• _Work to be completed_
With the records below as your source, retype each line exactly from the top down to the line that contains "According to ML-r2SCAN shifted", and include that line.
##### Material for this task #####
According to ML-DFT (r2SCAN), cubic Rh3Sr4 in I-43d, No. 220 has an interband ε2 averaged over 800–2500 nm of 21.4.

At the ML-r2SCAN+U level, monoclinic CoY2CO6 in P21/c, No. 14 shows a mean sound speed of 4.03 km/s.

According to ML-r2SCAN shifted to the HSE06 gap, Ca2WO5 in Pnma has a real refractive index (589 nm) of 2.14.

At the ML-DFT (r2SCAN) level, rhombohedral W3Y2Ba6O18 in R-3m, No. 166 shows an effective hole mass for density of states calculations of 6.7 mₑ.

According to ML-DFT (r2SCAN), RbSn(NO2)3 in R3 has an intensity of the strongest infrared line of 2610 km/mol.

According to ML-r2SCAN+rVV10, CuZn(110) on ThO2(111) (fluorite structure) (remark: this method failed a lab check) has a work of adhesion (capped at twice the metal surface energy) of 0.77 J/m^2.

According to ML-r2SCAN+rVV10, Li(110) deposited on fluorite-structured NiSi2(111) (remark: this method failed a lab check) has a work of adhesion (capped at twice the metal surface energy) of 1.08 J/m^2.

At the ML-DFT (r2SCAN) level, triclinic Rh15V2Al16Mg3La2 in P1, No. 1 shows an interband contribution to ε2 at 1.5 eV of 28.0.

At the ML-DFT (r2SCAN) level, Ba2WO5 in Pnma shows an electron effective mass along [001] of 4.4 mₑ.

At the ML-r2SCAN with HSE06 band edges level, Al on Si's site in Ag2ZnSiPd3S in Cm (remark: further charges may be stable) shows an Ec − ε(1+/0) of 0.66 eV.

At the ML-DFT (r2SCAN) level, CaIr2GeP in I4mm shows an elastic stiffness constant C44 of 68.2 GPa.

At the ML-r2SCAN with spin–orbit coupling level, Ge4H3N3 in Pc shows a spin splitting of the valence band of 0.70 meV.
#####
• _Response_
According to ML-DFT (r2SCAN), cubic Rh3Sr4 in I-43d, No. 220 has an interband ε2 averaged over 800–2500 nm of 21.4.

At the ML-r2SCAN+U level, monoclinic CoY2CO6 in P21/c, No. 14 shows a mean sound speed of 4.03 km/s.

According to ML-r2SCAN shifted to the HSE06 gap, Ca2WO5 in Pnma has a real refractive index (589 nm) of 2.14.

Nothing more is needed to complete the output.